What is required:
Go to the line below containing "Hf3Ir2AuCo3; P-62m; ML-DFT-r2SCAN; 272" and print exactly from there through the line containing "TiO(SeO4) [Pnma], (100)", both included. Print nothing else.

Information:

************

Compound; Symmetry; Theory; Elastic tensor component C33 [GPa]
Rh3CuGe4; Pm; ML-DFT-r2SCAN; 243
Cs3LaPt8; R3m; ML-DFT-r2SCAN; 151
ZrWBe2; Amm2; ML-DFT-r2SCAN; 279
Mg3Zn3B2P2Se14; P1; ML-DFT-r2SCAN; 66
SrGd5Y3O13; P-42m; ML-DFT-r2SCAN; 216
K2Ba3Ca5As4P4; P-62m; ML-r²SCAN+rVV10; 69
Hf3Ir2AuCo3; P-62m; ML-DFT-r2SCAN; 272
Ca2VIr3; P63/mmc; ML-DFT-r2SCAN; 273
Cd6In8Sn2Te5Se15; P21; ML-r²SCAN+rVV10; 47
Ba2CoRhN2; Cm; ML-DFT-r2SCAN; 126
SbVNi2; Pbcn; ML-DFT-r2SCAN; 222
Ba5FeS4; I4; ML-r²SCAN+rVV10; 81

Zr0.8Nb0.2O2.1/1L-MoS2 by ML-r2SCAN with hybrid band edges (remark: a learned potential made the glass; this method failed a lab check) -> CBO (Zr0.8Nb0.2O2.1 relative to MoS2) 1.3 eV
NiV2LiB2O9 [P4/mmm] by ML-HSE -> electronic contribution to the dielectric constant 4.6
TiO(SeO4) [Pnma], (100) surface by ML-r2SCAN+rVV10 -> ionization potential 8.8 eV
Ta2FeS6 [C2/m], neutral vacant iron site (Vac_Fe), Fe-rich by ML-r2SCAN+rVV10 -> defect formation energy 2.0 eV
Co2YSr3O8 [P4mm] by ML-r²SCAN -> shear modulus μ 78 GPa
ThYAsTe2 [P21/m], gallium substitutional on tellurium (Ga_Te) by ML-r2SCAN+rVV10 with HSE06 band edges (remark: further charges may be stable) -> transition level ε(+1/0) measured from the VBM 0.6 eV
Rb2HgSiTe4 [I-42m] by ML-HSE -> E_form -0.6 eV/atom
RhRa4Cl4 [P4/mmm] by ML-r2SCAN+rVV10 -> E_form -2.0 eV/atom
amorphous Hf60Al29Mg11 oxide by ML-r2SCAN with HSE06's shift (remark: a learned potential made the glass; this method failed a lab check) -> estimated optical band gap (Tauc) 5.7 eV
Li3BN2 [P21/c], O on N's site by ML-HSE (remark: further charges may be stable) -> transition level ε(+1/0) measured from the VBM 3.4 eV
rhenium in platinum at 900 K by ML-r²SCAN -> free energy of grain boundary segregation 0.0 eV
hexagonal gadolinium indate, In–Gd antisite pair, charge: 0 by ML-r²SCAN -> formation energy of a close antisite pair 1.3 eV
magnesium silicon oxynitride glass (Si/(Mg+Si) = 0.27, N/(N+O) = 0.06) by ML-r2SCAN+rVV10 (remark: a learned potential made the glass) -> elastic modulus (E) 120 GPa
hexagonal NbN (10-10) on top of foordite SnNb2O6 (001) by ML-r2SCAN+rVV10 (remark: this method failed a lab check) -> ideal work of separation (W_sep) 1.0 J/m^2
In2Ge3N4 [R-3m] by ML-r²SCAN (remark: without LO-TO splitting) -> ω_max(Γ) 667 cm-1
FeAs2O [Pmc21] by ML-r2SCAN+rVV10 (remark: without LO-TO splitting) -> ω_max(Γ) 548 cm-1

Approximate values from a learned model for known or invented materials.

ML-r2SCAN run on Al₂AgY₈ (C2/m) finished: intraband plasma frequency = 1.7 eV
ML-r²SCAN+rVV10 run on CaCuSb (P-6m2) finished: intraband plasma frequency = 1.3 eV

compound	space group	theory	surface energy σ [J m-2]
Sr4Sb2Te(001) surface	P42_12	ML-r²SCAN+rVV10	0.62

Estimates, from a fitted model

# ML-estimated band gap [eV]
Rb0.98CdH0.02B3O6 = 4.12
Cr0.61Fe0.39HoO3 = 1.99
V2SeI2O11 = 2.39
Gd2TiNiO6 = 2.68
SrLi(BTe2)3 = 1.58
MgFe2.8Al1.2NiO8 = 2.03
B5Fe2Sb3Te6 = 0.87
Ag5As(Se2Br)2 (Amm2) = 1.59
monoclinic Sr$_{4}$LuO(BO$_{3}$)$_{3}$ [Cm, no. 8] by ML-DFT (r2SCAN) → longitudinal piezoelectric g constant maximised over direction 70 mV m/N
AlCrMoO6 [P42nm] by ML-r²SCAN+U and HSE06 → longitudinal piezoelectric g constant maximised over direction 10 mV m/N
tetragonal Gd$_{2}$Sn$_{2}$O$_{7}$ (gadolinium stannate) [P4$_{1}$2$_{1}$2, no. 92] by ML-r²SCAN and HSE06 → longitudinal piezoelectric g constant maximised over direction 1 mV m/N
ZnLu2S3Se [P1] by ML-r²SCAN+rVV10 and r²SCAN → longitudinal piezoelectric g constant maximised over direction 18 mV m/N
tetragonal HfSnO$_{4}$ [I$\bar{4}$m2, no. 119] by ML-DFT (r2SCAN) → longitudinal piezoelectric g constant maximised over direction 7 mV m/N
triclinic Zn$_{16}$TcSi$_{15}$O$_{48}$ [P1, no. 1] by ML-r²SCAN and HSE06 → longitudinal piezoelectric g constant maximised over direction 38 mV m/N
melilite-type Ba$_{2}$MnGe$_{2}$O$_{7}$ by ML-r²SCAN+U and HSE06 → longitudinal piezoelectric g constant maximised over direction 11 mV m/N
triclinic Na$_{4}$W$_{5}$S$_{20}$ [P1, no. 1] by ML-DFT (r2SCAN) → longitudinal piezoelectric g constant maximised over direction 123 mV m/N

{"formula": "YZr4N5", "sg": "Immm, orthorhombic", "xc": "ML-r²SCAN+rVV10", "estimated E_gap [eV]": 0.0}
{"formula": "SbTa on top of HfO2, interfacial oxygen 7 nm⁻²", "xc": "ML-r2SCAN meta-GGA", "remark": "a learned potential made the glass", "unrelaxed work of separation [J/m2]": 2.2}
{"formula": "MoSi2", "sg": "I4/mmm", "case": "(110) surface", "xc": "ML-RPBE", "ΔE_C (RPBE) [eV]": 1.9}
{"formula": "CaSnS2", "sg": "Pm", "xc": "ML-HSE06 hybrid DFT", "estimated E_gap [eV]": 0.7}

Surrogate-model predictions for possibly hypothetical materials:

[ML-HSE06 + spin-orbit coupling] junction between GaAs0.125Sb0.875 and In0.0625Al0.25Ga0.6875Sb (substrate: In0.25Al0.75As(001)) (remark: this method failed a lab check): hole barrier from the first layer into the second = -0.02 eV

ML-r2SCAN+rVV10 gives P-6m2 LiPd(0001) on Pnma Ru2Si(010), fit 3 a junction contact potential of 0.0 eV.

ML-r2SCAN+rVV10 predicts that the Ti2InN(0001)/Cr3C2(001) interface has a junction contact potential of 0.0 eV.

ML-r2SCAN+rVV10 predicts that I4/mmm In(001) on I4/mmm La2BiO2(103), fit 4 has a junction contact potential of 0.5 eV.

ML-r2SCAN+rVV10 predicts that I-43d Cu15Si4(100) on I4/mcm Ta2Ni(110) has a junction contact potential of 0.7 eV.

ML-r2SCAN+rVV10 predicts that P213 PtAl(111) on Pm-3m LuMg(111), fit 2 has a junction contact potential of 1.7 eV.

ML-r2SCAN+rVV10 gives the Sn(100)/Co2FeGe(100) [Fm-3m] interface a junction contact potential of -0.2 eV.

ML-r2SCAN+rVV10 gives the PdGa(110)/Nb5Te4(110) interface a junction contact potential of 0.7 eV.

ML-r2SCAN+rVV10 gives the ZrC(100)/TaO2(100) interface a junction contact potential of -0.4 eV.

ML-r2SCAN+rVV10 predicts that the Mg(0001)/Ru(10-10) interface, lattice match 2 has a junction contact potential of -1.0 eV.

ML-r2SCAN+rVV10 predicts that the Os(0001)/Cu3Sn(001) interface, lattice match 3 has a junction contact potential of 0.9 eV.

ML-r2SCAN+rVV10 predicts that the NiS(11-20)/ScRh3(100) interface has a junction contact potential of 0.9 eV.

ML-r2SCAN+rVV10 gives the Sn(110)/CuMnAs(001) interface a junction contact potential of -0.1 eV.

ML-r2SCAN+rVV10 predicts that Pm-3m TbZn(110) on Fm-3m Cu(100), fit 4 has a junction contact potential of -0.9 eV.

ML-r2SCAN+rVV10 predicts that I41/amd YSi2(001) on Pm-3m ScRh3(100) has a junction contact potential of -0.4 eV.

ML-r2SCAN+rVV10 predicts that the Pt(111)/Y2BiO2(103) interface, lattice match 2 has a junction contact potential of 2.1 eV.

ML-r2SCAN+rVV10 gives the rock-salt NbN(100)/Pm(0001) interface a junction contact potential of -0.2 eV.

ML-r2SCAN+rVV10 gives the AlTi4N3(0001)/Bi(0001) interface a junction contact potential of 0.7 eV.

ML-r2SCAN+rVV10 predicts that the PtTe2(0001)/Ni3B(010) interface has a junction contact potential of -0.2 eV.

ML-r2SCAN+rVV10 gives P63/mmc Ho(10-10) on Cmcm ZrSi2(021) a junction contact potential of -1.5 eV.

ML-r2SCAN+rVV10 predicts that the MgCu2(100)/MgPd(110) interface has a junction contact potential of 0.0 eV.

ML-r2SCAN+rVV10 predicts that P4/nmm HfSiS(001) on P63/mcm Ti5Si3(0001) has a junction contact potential of 1.9 eV.

ML-r2SCAN+rVV10 predicts that Fm-3m Co2MnGe(110) on P4/mmm MnPt(110) has a junction contact potential of 0.1 eV.

ML-r2SCAN+rVV10 gives the Co2MnSi(111)/Mo(100) interface a junction contact potential of 0.1 eV.

ML-r2SCAN+rVV10 gives the PrH2(110)/ZrTe2(0001) interface a junction contact potential of -3.0 eV.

************

Exercise response:
Hf3Ir2AuCo3; P-62m; ML-DFT-r2SCAN; 272
Ca2VIr3; P63/mmc; ML-DFT-r2SCAN; 273
Cd6In8Sn2Te5Se15; P21; ML-r²SCAN+rVV10; 47
Ba2CoRhN2; Cm; ML-DFT-r2SCAN; 126
SbVNi2; Pbcn; ML-DFT-r2SCAN; 222
Ba5FeS4; I4; ML-r²SCAN+rVV10; 81

Zr0.8Nb0.2O2.1/1L-MoS2 by ML-r2SCAN with hybrid band edges (remark: a learned potential made the glass; this method failed a lab check) -> CBO (Zr0.8Nb0.2O2.1 relative to MoS2) 1.3 eV
NiV2LiB2O9 [P4/mmm] by ML-HSE -> electronic contribution to the dielectric constant 4.6
TiO(SeO4) [Pnma], (100) surface by ML-r2SCAN+rVV10 -> ionization potential 8.8 eV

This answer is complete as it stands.